> ASSIGNMENT
Reproduce the entries shown below only from the line with "HgCdTe2(100) [zincblende (110)]/TaO2(100)" down to the line with "La4Sb2AsSe (space group", keeping both end lines and copying each one exactly.

(Saved data entries)

····················

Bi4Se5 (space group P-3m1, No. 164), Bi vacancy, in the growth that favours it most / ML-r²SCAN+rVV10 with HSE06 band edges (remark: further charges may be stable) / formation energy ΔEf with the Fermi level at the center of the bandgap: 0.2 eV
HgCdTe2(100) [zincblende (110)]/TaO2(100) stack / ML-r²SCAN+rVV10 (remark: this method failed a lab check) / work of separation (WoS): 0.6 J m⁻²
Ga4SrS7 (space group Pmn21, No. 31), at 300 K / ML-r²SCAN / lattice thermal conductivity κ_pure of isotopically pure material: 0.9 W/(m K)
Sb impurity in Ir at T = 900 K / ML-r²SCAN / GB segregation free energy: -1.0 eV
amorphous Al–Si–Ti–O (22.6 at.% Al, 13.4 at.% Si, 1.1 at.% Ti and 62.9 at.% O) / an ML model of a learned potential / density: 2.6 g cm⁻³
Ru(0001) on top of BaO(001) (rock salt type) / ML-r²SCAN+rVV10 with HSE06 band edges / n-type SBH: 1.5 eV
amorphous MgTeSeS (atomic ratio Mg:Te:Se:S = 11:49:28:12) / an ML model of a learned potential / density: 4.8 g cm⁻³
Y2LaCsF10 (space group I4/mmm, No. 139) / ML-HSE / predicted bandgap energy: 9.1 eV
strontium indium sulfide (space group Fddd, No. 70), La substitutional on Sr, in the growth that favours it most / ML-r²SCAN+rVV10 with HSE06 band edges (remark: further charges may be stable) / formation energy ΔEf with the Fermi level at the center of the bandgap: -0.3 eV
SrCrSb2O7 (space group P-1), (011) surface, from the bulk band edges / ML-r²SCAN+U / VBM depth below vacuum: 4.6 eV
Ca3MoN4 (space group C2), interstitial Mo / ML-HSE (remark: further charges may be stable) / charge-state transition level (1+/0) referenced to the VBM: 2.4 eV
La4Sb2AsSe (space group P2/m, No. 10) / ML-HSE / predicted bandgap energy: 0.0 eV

····················

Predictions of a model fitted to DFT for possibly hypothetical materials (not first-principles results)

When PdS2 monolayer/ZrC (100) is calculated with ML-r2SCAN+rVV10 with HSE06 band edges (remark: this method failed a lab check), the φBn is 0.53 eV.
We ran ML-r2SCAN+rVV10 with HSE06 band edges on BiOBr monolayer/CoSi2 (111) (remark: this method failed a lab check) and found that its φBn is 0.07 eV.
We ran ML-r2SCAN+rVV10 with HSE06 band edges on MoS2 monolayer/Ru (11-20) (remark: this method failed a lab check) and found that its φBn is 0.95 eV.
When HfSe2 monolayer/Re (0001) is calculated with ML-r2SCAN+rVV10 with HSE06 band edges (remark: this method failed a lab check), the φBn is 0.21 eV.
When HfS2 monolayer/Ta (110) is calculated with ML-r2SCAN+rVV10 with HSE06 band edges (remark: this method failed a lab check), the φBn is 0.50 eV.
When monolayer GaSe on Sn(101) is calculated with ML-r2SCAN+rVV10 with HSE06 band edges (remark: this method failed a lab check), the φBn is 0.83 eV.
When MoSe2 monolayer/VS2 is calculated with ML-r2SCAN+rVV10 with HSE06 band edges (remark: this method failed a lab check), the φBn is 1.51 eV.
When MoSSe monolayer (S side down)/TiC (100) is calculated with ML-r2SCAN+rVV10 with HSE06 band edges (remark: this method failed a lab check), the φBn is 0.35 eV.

····················

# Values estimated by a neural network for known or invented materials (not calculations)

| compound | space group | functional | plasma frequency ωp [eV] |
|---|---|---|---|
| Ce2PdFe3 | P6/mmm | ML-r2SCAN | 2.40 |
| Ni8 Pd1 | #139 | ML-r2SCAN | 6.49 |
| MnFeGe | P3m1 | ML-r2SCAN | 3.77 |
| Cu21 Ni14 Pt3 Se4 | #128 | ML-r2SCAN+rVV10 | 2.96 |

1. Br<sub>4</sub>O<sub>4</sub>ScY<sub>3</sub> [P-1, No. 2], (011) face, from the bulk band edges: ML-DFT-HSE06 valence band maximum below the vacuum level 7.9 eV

····················

> TASK RESULT
HgCdTe2(100) [zincblende (110)]/TaO2(100) stack / ML-r²SCAN+rVV10 (remark: this method failed a lab check) / work of separation (WoS): 0.6 J m⁻²
Ga4SrS7 (space group Pmn21, No. 31), at 300 K / ML-r²SCAN / lattice thermal conductivity κ_pure of isotopically pure material: 0.9 W/(m K)
Sb impurity in Ir at T = 900 K / ML-r²SCAN / GB segregation free energy: -1.0 eV
amorphous Al–Si–Ti–O (22.6 at.% Al, 13.4 at.% Si, 1.1 at.% Ti and 62.9 at.% O) / an ML model of a learned potential / density: 2.6 g cm⁻³
Ru(0001) on top of BaO(001) (rock salt type) / ML-r²SCAN+rVV10 with HSE06 band edges / n-type SBH: 1.5 eV
amorphous MgTeSeS (atomic ratio Mg:Te:Se:S = 11:49:28:12) / an ML model of a learned potential / density: 4.8 g cm⁻³
Y2LaCsF10 (space group I4/mmm, No. 139) / ML-HSE / predicted bandgap energy: 9.1 eV
strontium indium sulfide (space group Fddd, No. 70), La substitutional on Sr, in the growth that favours it most / ML-r²SCAN+rVV10 with HSE06 band edges (remark: further charges may be stable) / formation energy ΔEf with the Fermi level at the center of the bandgap: -0.3 eV
SrCrSb2O7 (space group P-1), (011) surface, from the bulk band edges / ML-r²SCAN+U / VBM depth below vacuum: 4.6 eV
Ca3MoN4 (space group C2), interstitial Mo / ML-HSE (remark: further charges may be stable) / charge-state transition level (1+/0) referenced to the VBM: 2.4 eV
La4Sb2AsSe (space group P2/m, No. 10) / ML-HSE / predicted bandgap energy: 0.0 eV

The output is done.